_Instructions for the task_
Among the lines of the material below, count those holding "rhombohedral". Report the number by itself.

_Given records_

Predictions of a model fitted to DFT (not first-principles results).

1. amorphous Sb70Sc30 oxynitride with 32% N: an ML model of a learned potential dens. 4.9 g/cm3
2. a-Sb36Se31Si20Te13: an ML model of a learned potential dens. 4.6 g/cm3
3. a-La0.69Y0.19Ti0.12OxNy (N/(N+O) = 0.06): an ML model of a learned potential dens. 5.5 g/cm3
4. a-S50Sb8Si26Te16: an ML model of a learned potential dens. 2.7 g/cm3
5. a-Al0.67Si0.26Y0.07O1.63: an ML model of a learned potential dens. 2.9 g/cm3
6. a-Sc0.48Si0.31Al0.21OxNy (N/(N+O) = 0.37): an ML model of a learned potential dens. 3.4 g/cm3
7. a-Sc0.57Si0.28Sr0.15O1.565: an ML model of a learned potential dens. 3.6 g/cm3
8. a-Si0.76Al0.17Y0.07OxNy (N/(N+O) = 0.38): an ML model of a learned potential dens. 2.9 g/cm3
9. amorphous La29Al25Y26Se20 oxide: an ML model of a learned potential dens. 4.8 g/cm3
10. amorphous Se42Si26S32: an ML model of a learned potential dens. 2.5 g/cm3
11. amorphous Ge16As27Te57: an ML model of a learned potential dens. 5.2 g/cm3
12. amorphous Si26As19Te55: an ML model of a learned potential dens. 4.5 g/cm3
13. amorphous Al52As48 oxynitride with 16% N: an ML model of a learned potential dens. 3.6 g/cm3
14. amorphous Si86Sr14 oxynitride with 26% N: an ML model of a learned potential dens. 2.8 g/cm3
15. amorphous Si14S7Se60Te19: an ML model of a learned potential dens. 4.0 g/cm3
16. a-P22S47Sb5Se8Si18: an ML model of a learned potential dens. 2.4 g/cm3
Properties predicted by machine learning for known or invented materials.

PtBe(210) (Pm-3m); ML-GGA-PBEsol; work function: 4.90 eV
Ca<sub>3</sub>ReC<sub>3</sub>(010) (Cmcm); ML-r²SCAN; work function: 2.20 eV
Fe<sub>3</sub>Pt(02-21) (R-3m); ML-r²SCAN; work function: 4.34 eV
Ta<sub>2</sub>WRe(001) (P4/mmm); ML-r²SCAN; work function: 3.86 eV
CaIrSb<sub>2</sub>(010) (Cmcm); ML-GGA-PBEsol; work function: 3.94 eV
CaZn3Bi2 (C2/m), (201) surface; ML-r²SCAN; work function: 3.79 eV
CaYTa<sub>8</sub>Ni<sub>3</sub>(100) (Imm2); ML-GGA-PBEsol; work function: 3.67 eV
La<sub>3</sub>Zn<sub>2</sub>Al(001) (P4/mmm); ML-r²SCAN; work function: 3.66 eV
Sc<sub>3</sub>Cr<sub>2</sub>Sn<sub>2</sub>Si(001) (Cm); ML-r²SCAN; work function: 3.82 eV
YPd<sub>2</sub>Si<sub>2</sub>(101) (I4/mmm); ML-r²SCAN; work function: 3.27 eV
---
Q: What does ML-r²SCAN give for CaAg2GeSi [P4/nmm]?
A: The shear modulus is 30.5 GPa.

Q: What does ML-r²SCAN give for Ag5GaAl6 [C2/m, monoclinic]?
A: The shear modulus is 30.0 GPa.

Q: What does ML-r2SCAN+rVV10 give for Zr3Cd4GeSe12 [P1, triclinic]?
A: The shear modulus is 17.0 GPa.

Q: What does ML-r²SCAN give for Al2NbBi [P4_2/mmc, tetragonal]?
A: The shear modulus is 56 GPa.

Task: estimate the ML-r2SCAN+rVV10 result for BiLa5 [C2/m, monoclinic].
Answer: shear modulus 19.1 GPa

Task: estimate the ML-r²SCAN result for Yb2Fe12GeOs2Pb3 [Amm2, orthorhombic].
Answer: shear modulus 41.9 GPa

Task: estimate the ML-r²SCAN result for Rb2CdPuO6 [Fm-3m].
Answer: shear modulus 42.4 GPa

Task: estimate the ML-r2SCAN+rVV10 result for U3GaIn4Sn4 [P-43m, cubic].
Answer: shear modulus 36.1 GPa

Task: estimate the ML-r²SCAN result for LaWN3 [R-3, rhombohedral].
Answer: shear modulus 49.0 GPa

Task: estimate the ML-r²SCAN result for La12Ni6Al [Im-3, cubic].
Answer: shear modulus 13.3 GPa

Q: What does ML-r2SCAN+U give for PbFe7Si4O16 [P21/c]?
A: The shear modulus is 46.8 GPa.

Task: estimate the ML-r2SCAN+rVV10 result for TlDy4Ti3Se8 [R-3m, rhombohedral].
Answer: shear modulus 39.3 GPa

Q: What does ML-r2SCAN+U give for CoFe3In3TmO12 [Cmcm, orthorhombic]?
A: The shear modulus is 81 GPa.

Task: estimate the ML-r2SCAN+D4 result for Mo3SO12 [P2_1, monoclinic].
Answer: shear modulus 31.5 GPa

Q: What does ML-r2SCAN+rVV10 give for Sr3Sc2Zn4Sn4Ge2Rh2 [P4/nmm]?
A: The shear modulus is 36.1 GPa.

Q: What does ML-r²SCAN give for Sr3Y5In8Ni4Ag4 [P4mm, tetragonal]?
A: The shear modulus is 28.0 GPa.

_Answer section_
2